* YOUR OBJECTIVE *
Exact reproduction required: the lines below from the line with "With HSE, we obtain for Ca3Hg2As4" to the line with "With r2SCAN+SOC, we obtain for Sr2P", both ends included, and no others.

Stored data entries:
Calculations on ordered ZrSb0.5P0.5 (P63/mmc) with r²SCAN yield a formation energy of -1.30 eV per atom.
Calculations on Ag2AlGaSTe3 (P1) with r²SCAN yield a formation energy of -0.46 eV per atom.
With TPSS, we obtain for NbVO4 (Cmcm) (remark: doubtful: it includes the strain energy of another functional's geometry) a formation energy of -2.41 eV per atom.
With TM, we obtain for Ta2Nb2As7P (P1) (remark: doubtful: it includes the strain energy of another functional's geometry) a formation energy of -0.62 eV per atom.
With vdW-DF2, we obtain for Sc3Ru3Ge2Si (P-62m) (remark: doubtful: it includes the strain energy of another functional's geometry) a formation energy of -0.70 eV per atom.
Calculations on Ba6GaSb2 (P-62m) with GGA-PBEsol yield a formation energy of -0.68 eV per atom.
Calculations on Pb2GeO4 (Pmc21) with r²SCAN yield a formation energy of -1.19 eV per atom.
With HSE, we obtain for Ni2BiSbP2 (P21) (remark: doubtful: it includes the strain energy of another functional's geometry) a formation energy of -0.19 eV per atom.
With HSE, we obtain for Mg2V2O7 (C2/m) a formation energy of -2.63 eV per atom. When Mg2V2O7 (triclinic, P-1) is measured, the formation enthalpy is -2835.9 kJ/mol (298 K).
With HSE, we obtain for Ca3Hg2As4 (C2/m) a formation energy of -0.79 eV per atom.
With r2SCAN+SOC, we obtain for Sr2P (Fd-3m) (remark: doubtful: it includes the strain energy of another functional's geometry) a formation energy of -1.04 eV per atom.
With r2SCAN+SOC, we obtain for Nb5Mo4Al (P4/mmm) (remark: doubtful: it includes the strain energy of another functional's geometry) a formation energy of -0.16 eV per atom.
Calculations on Mg8PdAu2 (Immm) with GGA-PBEsol yield a formation energy of -0.41 eV per atom.
With r2SCAN+SOC, we obtain for Mg2ScPd2 (P-3m1) (remark: doubtful: it includes the strain energy of another functional's geometry) a formation energy of -0.62 eV per atom.
With HSE, we obtain for ScZnSn (Pnma) (remark: doubtful: it includes the strain energy of another functional's geometry) a formation energy of -0.47 eV per atom.
With r2SCAN+D4, we obtain for a 2D sheet of stage-2 LiC12 (1-layer slab) (remark: doubtful: it includes the strain energy of another functional's geometry) a formation energy of -0.07 eV per atom.
With DFT-LDA, we obtain for Mg4Pd6BiSb (C2/m) (remark: doubtful: it includes the strain energy of another functional's geometry) a formation energy of -0.59 eV per atom.
Calculations on PdNi2AuIn6 (Pm) with PET-OMat-S (machine-learned potential) yield a formation energy of -0.21 eV per atom.
With MACE-MPA-0 (machine-learned potential), we obtain for V3Mo2Cr4 (P-3m1) a formation energy of -0.04 eV per atom.
With GGA-PBEsol, we obtain for Ni2PtI9 (P3) a formation energy of -0.23 eV per atom.
Calculations on Ir4P3N5 (P1) with AM05 (remark: doubtful: it includes the strain energy of another functional's geometry) yield a formation energy of -0.02 eV per atom.
With GGA-PBEsol, we obtain for LaIrO5 (C2/c) (remark: doubtful) a formation energy of -1.58 eV per atom.
With SevenNet-l3i5 (machine-learned potential), we obtain for RbBe2F5 (C2) a formation energy of -3.25 eV per atom.
With GGA-PBEsol, we obtain for CaMgGa2 (Fm-3m) a formation energy of -0.34 eV per atom.
Calculations on AsP3 (Cm) with PET-MAD-S 1.6 (machine-learned potential) (remark: doubtful: it includes the strain energy of another functional's geometry) yield a formation energy of 0.06 eV per atom.
Calculations on IrSn4 (P4/nbm) with SCAN+rVV10 (remark: doubtful: it includes the strain energy of another functional's geometry) yield a formation energy of -0.18 eV per atom.
With HSE06+D3(BJ), we obtain for InSb2Te4 (R-3m) (remark: doubtful: it includes the strain energy of another functional's geometry) a formation energy of -0.16 eV per atom.
Calculations on FePd2Au (P4/mmm) with r²SCAN (remark: doubtful: it relaxed to a cell whose proportions differ from the given one's by over 8%) yield a formation energy of -0.17 eV per atom.
With rMS-RPBEl, we obtain for TiB (Cmcm) (remark: doubtful: it includes the strain energy of another functional's geometry) a formation energy of -0.85 eV per atom. Measurements on TiB (Pnma) find a formation enthalpy of -160.25 kJ/mol (298 K).
Calculations on Cu10AlZn3Ga2 (Amm2) with PET-OMAD-S (machine-learned potential) yield a formation energy of -0.13 eV per atom.
With r²SCAN, we obtain for BiSb2As5Te6 (Pm) a formation energy of 0.00 eV per atom.
With HSE, we obtain for PdAuAg (C2) (remark: doubtful: it includes the strain energy of another functional's geometry) a formation energy of -0.14 eV per atom.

Calculated properties

Task: estimate the r2SCAN+rVV10 with HSE06 band edges result for chlorine on the sulfur site in NbS3 (niobium trisulphide) (P21/c, no. 14) (reduced coordinates (0.13, 0.07, 0.92), position 4e).
Answer: E_ZPL (hole capture, initial charge -1) 0.67 eV, d_FC (hole capture, initial charge state -1) 0.15 eV, mean energy of the phonons coupled to hole capture by a centre of charge -1 23 meV, lower bound to the Huang-Rhys S factor for hole capture at a centre in charge state -1 6.9, classical activation barrier to radiationless hole capture at a centre of charge -1 0.43 eV and peak photon energy emitted if hole capture by the -1 charge state is radiative 0.52 eV

Q: What does r²SCAN give for a (100)-oriented Ni3P-type Ta3Ge surface (Ta-terminated, with Ta and Ge beneath and, on the other side, Ta-terminated, with Ta and TaGe beneath)?
A: The mean surface energy γ is 2.64 J/m^2 and the tensile surface stress averaged over both faces and all in-plane directions is 1.0 N/m.

Q: What does r2SCAN with HSE06 band edges give for nitrogen on the sulfur site in Y2CaS4 (Pnma, no. 62) (on the 4c site with fractional coordinates (0.47, 0.25, 0.12))?
A: The no. of unpaired e⁻ (charge +2) is 1, the no. of unpaired e⁻ (charge +1) is 0.00, the no. of unpaired e⁻ (charge 0) is 1 and the no. of unpaired e⁻ (charge -1) is 0.00.

Task: estimate the HSE06 result for chlorine on the tellurium site paired with a zinc vacancy in zinc-blende ZnTe.
Answer: binding energy E_b (positive if bound) for p-type limit, E_F = E_v 0.71 eV, binding energy E_b (positive if bound) for E_F = E_v + E_g/2 1.19 eV and binding energy E_b (positive if bound) for neutral pair from neutral constituents 2.88 eV

Task: estimate the r2SCAN+U result for the (11-1) surface of Co3AsO8 (C2/m) (ending in CoAsO4 over 2 O, from the bulk band edges).
Answer: conduction band minimum below the vacuum level 5.66 eV

Q: What does HSE06 give for Se vacancy in AgCd2InSe4 (I-42m) (remark: further charges may be stable)?
A: The (2+/0) level relative to the valence band maximum is 0.68 eV and the (2+/0) level's depth below the conduction band minimum is 0.52 eV.

Q: What does r2SCAN+U give for the (100) surface of LuVO3 (Pnma) (ending in 2 O over Lu)?
A: The mean tensile surface stress (τ_11 + τ_22)/2 is 0.2 N/m.

Task: estimate the r²SCAN result for a (001) slab of Y2WO6 (yttrium oxytungstate) (P212121, no. 19) (terminated by 2 O, with O beneath, from the bulk band edges).
Answer: ionization potential (IP) 8.19 eV

Q: What does r²SCAN give for a dilute solid solution of aluminum in Mo4ZrSc (F-43m, no. 216) (remark: it replaces Mo)?
A: The heat of solution ΔH_sol at the solubility limit is 0.69 eV and the misfit volume ΔV is -0.2 Å³ per solute atom.

Task: estimate the r2SCAN+rVV10 with HSE06 band edges result for an oxygen vacancy in C17H17ClN2O3 (P-1, no. 2) (2i Wyckoff site with reduced coordinates (0.36, 0.1, 0.65)) (remark: Its formation energy is below zero at every Fermi level, so either the crystal takes up this defect in bulk, or a competing phase that would limit it isn't listed).
Answer: (0/-) level relative to the valence band maximum 2.90 eV, (0/-) level's depth below the conduction band minimum 0.58 eV, (-/2-) level relative to the valence band maximum 3.45 eV and (-/2-) level's depth below the conduction band minimum 0.03 eV

Task: estimate the r2SCAN with HSE06 band edges result for a hydrogen interstitial defect in Y4Si2O7S3 (I41/amd, no. 141) (at the chemical potential limit most favorable to the defect).
Answer: E_form at the VBM (q = +1) -0.56 eV and E_form at the VBM (q = -1) 3.91 eV

Q: What does r²SCAN give for a neutral nickel vacancy in AlNiHf (P-62m, no. 189) (Wyckoff position 1a at (0, 0, 0), Ni-rich limit)?
A: The formation energy E_f is 1.74 eV.

Task: estimate the r2SCAN with HSE06 band edges result for chlorine on the oxygen site in Bi2O6S (C2/c, no. 15) (Wyck. 8f, x/a = 0.25, y/b = 0.47, z/c = 0.62).
Answer: free-to-bound emission linewidth at room temperature (hole capture in charge state 0) 0.63 eV

Task: estimate the HSE06 result for the (10-1) surface of C12H14N2NiO4 (C2/c) (ending in half a plane of H over 0.5 H (out of C2H), half a plane of H, half a plane of N, half a plane of C, half a plane of CH, half a plane of H, half a plane of H, H, H, half a plane of CH, half a plane of C, half a plane of N, half a plane of H, C2H0.5 (out of C2H), O, half a plane of H and O, from the bulk band edges).
Answer: ionization potential (IP) 6.50 eV

Task: estimate the r2SCAN+rVV10 with HSE06 band edges result for interstitial sulfur in orpiment (arsenious sulfide) (at the chemical potential limit most favorable to the defect).
Answer: E_form at the VBM (q = +2) -0.09 eV, E_form at the VBM (q = +1) 0.60 eV, E_form at the VBM (q = 0) 1.04 eV, E_form at the VBM (q = -1) 3.77 eV and E_form at the VBM (q = -2) 5.12 eV

Task: estimate the r2SCAN with HSE06 band edges result for bromine on the selenium site in CuLaSe2 (P21/c, no. 14) (4e site at (0.41, 0.11, 0.72), most favorable growth conditions for the defect) (remark: further charges may be stable).
Answer: E_form at the VBM (q = +1) 0.03 eV, E_form at the VBM (q = 0) 1.74 eV and E_form at the VBM (q = -1) 3.69 eV

Task: estimate the r²SCAN result for a neutral magnesium vacancy in karrooite (magnesium dititanate) (Mg-rich limit).
Answer: Δμ_tot 0.0 Bohr magnetons

Task: estimate the r2SCAN with HSE06 band edges result for erbium on the silver site in MgAg2SiSe3S (Cm, no. 8) (remark: further charges may be stable; 4f levels left out).
Answer: (2+/0) level relative to the valence band maximum 1.23 eV and (2+/0) level's depth below the conduction band minimum 0.68 eV

Task: estimate the r²SCAN result for Pd and Y on each other's sites in YPd3S4 (Pm-3n) (charge: 0) (remark: ends as another defect, in which an exchanged atom lies far from the site that it was given).
Answer: defect formation energy E_form of a closely spaced antisite pair 2.47 eV

Q: What does HSE06 give for a tin-on-antimony antisite in chalcopyrite SnMgSb2?
A: The (0/-) level relative to the valence band maximum is 0.43 eV and the (0/-) level's depth below the conduction band minimum is 0.59 eV.

Q: What does HSE06 give for a (130)-oriented Sr3P4 surface (Fdd2, no. 43) (P-terminated, with 3 P beneath, from the bulk band edges)?
A: The conduction band minimum below the vacuum level is 2.57 eV.

Task: estimate the r²SCAN result for a (001)-oriented Zr9S2 surface (I41/amd, no. 141) (terminated by a half layer of Zr, with 4 S beneath).
Answer: WF 3.67 eV

Q: What does r2SCAN with HSE06 band edges give for La on Ca's site in CaSc2TiO6 (R3) (remark: further charges may be stable)?
A: The free-to-bound emission linewidth at room temperature (hole capture in charge state 0) is 0.65 eV.

Task: estimate the r2SCAN+rVV10 result for a neutral sulfur vacancy in GaYBa2S5 (P-1, no. 2) (under S-rich conditions, 2i site with fractional coordinates -0.01, 0.24, 0.49).
Answer: formation energy without structural relaxation 3.34 eV and Δμ_tot 0.0 Bohr magnetons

Calculated properties

| crystal | space group | system | functional | remark | result |
|---|---|---|---|---|---|
| otherwise bare Si(001)-2×1 with one C atom in the nearest like top site that isn't bonded to the site | - | reaction SiH2* → SiH* + H* (decomposition of an adsorbed fragment; the group's H moves to a surface Si atom that is two bonds from its site) bridging the two atoms of one dimer (Si and Si), in-plane supercell area 2.36 nm² | r²SCAN+rVV10 | not checked against measurements; the path was followed in a higher electronic state | ΔE_rxn 0.05 eV |
| InGaZnO4 in a low-density amorphous state at 5.24 g/cm³ | - | Zn atom (bonded to 4 O and 1 H; to 4 O without the defect; 1.73 Å from the defect) at interstitial H (charge -1; as H on metal; nearest metals Zn at 1.6 Å, Zn at 1.7 Å, Ga at 2.7 Å, Zn at 3.1 Å and In at 3.1 Å) | r²SCAN | such values missed their lab check; a learned potential made the glass; usually not the lowest form at this charge | ⁶⁷Zn quadrupole coupling constant (C_Q) 14.0 MHz; η_Q 0.87 |
| single N atom on a pristine freestanding h-BN monolayer | - | - | RPBE-D3(0) on r²SCAN+rVV10 geometries | r2SCAN+rVV10 missed the one such barrier measured; bonds of the sheet break open; the atom probably desorbs more easily than it passes; changing places with one of the sheet's atoms may be far easier; changing places with one of the sheet's atoms is probably far easier; partly strain, at r2SCAN+rVV10's lattice constant | through-sheet diffusion barrier measured from the landing position 2.28 eV |
| P63mc ZnO containing 1.2×10²¹ cm⁻³ of Ga_Zn substitutional defects (2.78% of Zn sites) | - | periodic charge-neutral doping, pristine r2SCAN lattice constants, SOC not included | TASK on r²SCAN geometries | the same calculation in HSE06 missed its lab check | free-carrier optical mass for light polarised along c (rigid-band host, equal electron concentration) 0.447 m_e; optical effective mass perpendicular to the c axis (undoped host, rigid bands, same electron concentration) 0.467 m_e |
| rutile tin(IV) oxide | P42/mnm | Zn_Sn center, defects of charge -2, no scattering by free electrons or holes, mean over crystal directions | PBEsol (partly with r²SCAN force constants) + T-matrix and Boltzmann transport | the same calculation in r2SCAN missed its lab check on dopants that give free carriers; the defect's scattering is probably a little low; the change in the bonds probably reaches beyond the atoms calculated | defect concentration at which κ_latt(300 K) is 10% below its defect-free value 5.6e+19 per cm³; defect concentration at which κ_latt(300 K) is 50% below its defect-free value 7.6e+20 per cm³ |
| *SiH2Cl2 → *SiHCl2 + *H on Mo3Si(110) (Si-terminated) | - | - | harmonic transition-state theory on optB88-vdW//rev-vdW-DF2 | the same calculation in rev-vdW-DF2 missed its lab check on barriers | log₁₀ of the forward rate constant k_f (s⁻¹) at 200 °C 10.9; log₁₀ of the forward rate constant k_f (s⁻¹) at 300 °C 11.3; log₁₀ of the forward rate constant k_f (s⁻¹) at 400 °C 11.7; log10 of the reactive sticking probability at 300 °C 0.0 |
| the transition state in the aqueous cleavage of the Ge-Si bond of GeH-Si at a corner of a ten-atom cage cut from silicon and capped with H, as on a (111) face, with Si elsewhere (a cluster model of SiGe) by HF | - | 3 further explicit waters, etchant at 1 mol/L, direct path with no adduct; at this point: Ge-F forms, Ge-Si breaks and H transfer | ωB97M-V/SMD//B3LYP-D4 | - | Wiberg bond index of the Ge–Si bond to the leaving group 0.07; intrinsic atomic orbital partial charge on the central germanium atom 0.52 e; intrinsic atomic orbital (IAO) charge of the departing silicon -0.26 e; forming-bond Ge–F Wiberg index 0.54 |
| dissociative attachment process e + CHF2O → O + CHF2⁻ in the gas phase | - | parent molecule: difluoromethoxy radical | ωB97M-V//ωB97X-D3(BJ) | not checked against measurements | thermochemical threshold at 0 K 3.58 eV |
| single layer of In2S3 adopting an α-In2Se3-type lattice | - | at +1% biaxial strain, uniform polarization reversal at fixed lattice, starting with the fourfold metal below and sixfold above, s is the path length over all atoms | r²SCAN+rVV10 | not checked against measurements | ΔV at s = 2.17 Å (vacuum above minus vacuum below) -0.38 V; ΔV at s = 2.45 Å (vacuum above minus vacuum below) 0.00 V |
| clean (110) surface of tungsten | - | (cyclopentadienyl)tris(dimethylamido)hafnium adsorbed on a full inhibitor layer of CF3COOH (bound by CF3COOH → C2OF3* + O* + ½ H2; 3.4 per nm²), in-plane cell area 1.48 nm² | transition-state theory on r²SCAN+rVV10 | not checked against measurements; the adsorbed precursor is ionized, so this holds only at about one per cell; with estimated vibrations | Arrhenius desorption activation energy of the intact molecule at 250 °C 1.20 eV; log10 of the prefactor of molecular desorption in s⁻¹ at 250 °C 19.1; log10 of the molecular desorption rate constant in s⁻¹ at 150 °C 4.8; log10 of the molecular desorption rate constant in s⁻¹ at 250 °C 7.6; log10 of the molecular desorption rate constant in s⁻¹ at 350 °C 9.4 |
| CrB-type SrSi | Cmcm | axes c < a < b | PBEsol + Boltzmann transport with electron-phonon scattering | the same calculation in r2SCAN missed its lab check on Hall coefficients for a constant mean free path; so anisotropic that a polycrystal's value can lie far from the mean; the functionals disagree on the Hall coefficient's sign | weak-field ordinary Hall coefficient at 295 K with the magnetic field along the a axis -14.2 ×10⁻¹⁰ m³/C; ordinary R_H (B ∥ b, B → 0, 295 K) 10.2 ×10⁻¹⁰ m³/C; low-field ordinary R_H (295 K, H ∥ c) 2.46 ×10⁻¹⁰ m³/C; direction-averaged ordinary low-field Hall coefficient R_H at 295 K (negative for electrons) -0.516 ×10⁻¹⁰ m³/C |
| dissociation of adsorbed CF3C(O)CC(CF)O into adsorbed CF2C(O)CC(CF)O and F on Cu(111) | - | - | harmonic transition-state theory on rev-vdW-DF2 | this method missed its lab check on barriers | log₁₀ of the forward rate constant k_f (s⁻¹) at 200 °C 4.9; log₁₀ of the forward rate constant k_f (s⁻¹) at 300 °C 6.4; log₁₀ of the forward rate constant k_f (s⁻¹) at 400 °C 7.4; log10 of the reverse rate constant in s⁻¹ at 300 °C, per site at unit coverages 10.4 |
| CH3C(O)2CHC(CH)O/Ru(10-11) | - | - | rev-vdW-DF2 | - | total net Bader charge summed over the adsorbate atoms -1.82 e; adsorption-induced work function shift Δφ for a surface area of 0.93 nm² per adsorbate -0.61 eV; maximum harmonic vibrational wavenumber of the adsorbate 3039 1/cm |
| bridged organosilica glass (SiCOH) with 25% CH2 and 75% O bridges (simulated as Si32C16O48H32) | - | reaction Si-O + HCl → Si-Cl + H-O of one molecule with one Si-O bond, one typical bond, r = 1.63 Å, θ(Si–O–Si) = 140°, nearest neighbors of attacked Si: 3 O and 1 C, of leaving O: 2 Si | PBE0-D3(BJ) on r²SCAN+rVV10 geometries | not checked against measurements; the glass is a bond-switching model | reactant complex energy with respect to the isolated molecule and the empty glass -0.34 eV |
| adsorbate-free m-ZrO2(-111) | - | etch step CF4(g) → CF3 (on 1 O) + F (on 1 Zr) (CF4 breaking its C-F bond), 1.33 nm² slab cell | r²SCAN+rVV10 | - | zero-point energy contribution to the activation energy from the adsorbed state -0.05 eV; zero-point correction to the apparent activation barrier, measured from the separated reactants -0.03 eV; ZPE correction to the adsorption energy before reaction 0.02 eV; zero-point energy correction to the reaction energy, from separated reactants to product 0.03 eV |
| Ir | Fm-3m | intrinsic stacking fault on (111) | r²SCAN | - | planar fault energy 437 mJ/m²; unrelaxed fault energy 447 mJ/m² |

* FINAL ANSWER *
With HSE, we obtain for Ca3Hg2As4 (C2/m) a formation energy of -0.79 eV per atom.
With r2SCAN+SOC, we obtain for Sr2P (Fd-3m) (remark: doubtful: it includes the strain energy of another functional's geometry) a formation energy of -1.04 eV per atom.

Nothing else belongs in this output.